What you should do:
Give the data again exactly, from its opening line through the line in which "Answer: E_f -0.24 eV atom⁻¹" appears.

Records provided:

===============

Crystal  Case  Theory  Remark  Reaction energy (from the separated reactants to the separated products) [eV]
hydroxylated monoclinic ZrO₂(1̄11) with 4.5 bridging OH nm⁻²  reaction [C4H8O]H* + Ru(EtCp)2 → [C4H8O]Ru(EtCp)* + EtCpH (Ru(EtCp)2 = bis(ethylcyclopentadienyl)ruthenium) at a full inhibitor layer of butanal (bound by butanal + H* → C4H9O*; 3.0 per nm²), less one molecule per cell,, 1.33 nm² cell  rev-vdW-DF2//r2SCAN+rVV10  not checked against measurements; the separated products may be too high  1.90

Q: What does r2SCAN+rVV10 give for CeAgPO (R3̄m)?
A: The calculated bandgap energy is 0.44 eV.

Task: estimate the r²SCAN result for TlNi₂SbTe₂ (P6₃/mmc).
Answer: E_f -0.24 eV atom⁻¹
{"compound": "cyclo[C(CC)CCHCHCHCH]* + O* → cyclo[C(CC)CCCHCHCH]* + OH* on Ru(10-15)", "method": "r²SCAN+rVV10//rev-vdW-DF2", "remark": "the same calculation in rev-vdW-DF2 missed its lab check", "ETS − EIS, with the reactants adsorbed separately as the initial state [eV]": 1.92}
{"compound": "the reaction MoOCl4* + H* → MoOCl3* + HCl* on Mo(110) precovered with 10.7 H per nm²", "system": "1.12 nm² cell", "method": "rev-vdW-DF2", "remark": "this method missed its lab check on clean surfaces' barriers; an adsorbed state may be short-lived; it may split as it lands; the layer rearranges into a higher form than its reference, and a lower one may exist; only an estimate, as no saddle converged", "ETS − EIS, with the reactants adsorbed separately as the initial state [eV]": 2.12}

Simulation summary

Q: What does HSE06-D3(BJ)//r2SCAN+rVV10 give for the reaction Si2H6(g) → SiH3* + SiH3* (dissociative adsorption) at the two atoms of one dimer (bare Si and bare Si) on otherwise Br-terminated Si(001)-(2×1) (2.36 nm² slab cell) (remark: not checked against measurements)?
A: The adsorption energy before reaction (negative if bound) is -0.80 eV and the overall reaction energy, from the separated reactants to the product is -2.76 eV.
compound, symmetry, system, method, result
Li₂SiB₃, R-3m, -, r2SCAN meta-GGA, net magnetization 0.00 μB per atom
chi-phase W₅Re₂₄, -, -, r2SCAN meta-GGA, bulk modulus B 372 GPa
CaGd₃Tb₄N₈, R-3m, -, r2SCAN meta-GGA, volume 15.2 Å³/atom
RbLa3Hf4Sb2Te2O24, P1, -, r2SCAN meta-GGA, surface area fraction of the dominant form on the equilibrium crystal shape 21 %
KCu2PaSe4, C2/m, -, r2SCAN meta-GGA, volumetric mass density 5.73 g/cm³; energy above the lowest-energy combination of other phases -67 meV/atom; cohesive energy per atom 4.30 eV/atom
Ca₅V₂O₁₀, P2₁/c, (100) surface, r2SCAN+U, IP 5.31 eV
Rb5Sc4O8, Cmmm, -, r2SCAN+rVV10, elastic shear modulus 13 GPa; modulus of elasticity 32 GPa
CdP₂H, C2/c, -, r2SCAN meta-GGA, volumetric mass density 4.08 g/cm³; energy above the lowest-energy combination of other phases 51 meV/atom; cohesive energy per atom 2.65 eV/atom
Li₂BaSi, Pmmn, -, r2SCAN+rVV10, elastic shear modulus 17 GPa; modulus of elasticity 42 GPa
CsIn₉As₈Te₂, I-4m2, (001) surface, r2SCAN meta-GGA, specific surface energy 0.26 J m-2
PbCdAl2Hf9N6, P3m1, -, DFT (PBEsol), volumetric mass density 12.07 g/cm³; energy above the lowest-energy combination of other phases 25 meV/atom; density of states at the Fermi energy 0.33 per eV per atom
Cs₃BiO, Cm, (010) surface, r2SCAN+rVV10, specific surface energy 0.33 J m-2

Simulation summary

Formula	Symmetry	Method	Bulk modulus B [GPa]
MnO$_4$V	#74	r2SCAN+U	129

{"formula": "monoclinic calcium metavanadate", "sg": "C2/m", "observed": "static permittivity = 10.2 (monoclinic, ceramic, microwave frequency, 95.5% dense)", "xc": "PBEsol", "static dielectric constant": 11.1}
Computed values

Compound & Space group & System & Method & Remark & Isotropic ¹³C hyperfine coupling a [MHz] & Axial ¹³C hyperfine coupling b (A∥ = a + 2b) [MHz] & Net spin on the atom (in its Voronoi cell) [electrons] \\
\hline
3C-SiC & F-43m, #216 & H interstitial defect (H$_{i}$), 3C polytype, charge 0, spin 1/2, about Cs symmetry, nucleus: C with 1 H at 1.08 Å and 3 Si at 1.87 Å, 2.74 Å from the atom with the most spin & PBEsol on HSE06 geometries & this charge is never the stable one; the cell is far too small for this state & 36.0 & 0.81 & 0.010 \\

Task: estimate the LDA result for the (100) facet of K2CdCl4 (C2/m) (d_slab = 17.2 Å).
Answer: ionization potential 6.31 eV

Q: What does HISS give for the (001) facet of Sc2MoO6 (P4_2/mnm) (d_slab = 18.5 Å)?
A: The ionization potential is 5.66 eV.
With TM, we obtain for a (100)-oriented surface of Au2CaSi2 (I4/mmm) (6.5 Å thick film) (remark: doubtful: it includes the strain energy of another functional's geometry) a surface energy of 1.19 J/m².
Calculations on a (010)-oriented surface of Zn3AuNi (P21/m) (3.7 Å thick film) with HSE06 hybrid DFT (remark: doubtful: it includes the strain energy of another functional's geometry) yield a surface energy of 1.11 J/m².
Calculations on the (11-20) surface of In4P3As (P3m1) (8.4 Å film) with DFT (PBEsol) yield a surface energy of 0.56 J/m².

===============

Expected output:
Crystal  Case  Theory  Remark  Reaction energy (from the separated reactants to the separated products) [eV]
hydroxylated monoclinic ZrO₂(1̄11) with 4.5 bridging OH nm⁻²  reaction [C4H8O]H* + Ru(EtCp)2 → [C4H8O]Ru(EtCp)* + EtCpH (Ru(EtCp)2 = bis(ethylcyclopentadienyl)ruthenium) at a full inhibitor layer of butanal (bound by butanal + H* → C4H9O*; 3.0 per nm²), less one molecule per cell,, 1.33 nm² cell  rev-vdW-DF2//r2SCAN+rVV10  not checked against measurements; the separated products may be too high  1.90

Q: What does r2SCAN+rVV10 give for CeAgPO (R3̄m)?
A: The calculated bandgap energy is 0.44 eV.

Task: estimate the r²SCAN result for TlNi₂SbTe₂ (P6₃/mmc).
Answer: E_f -0.24 eV atom⁻¹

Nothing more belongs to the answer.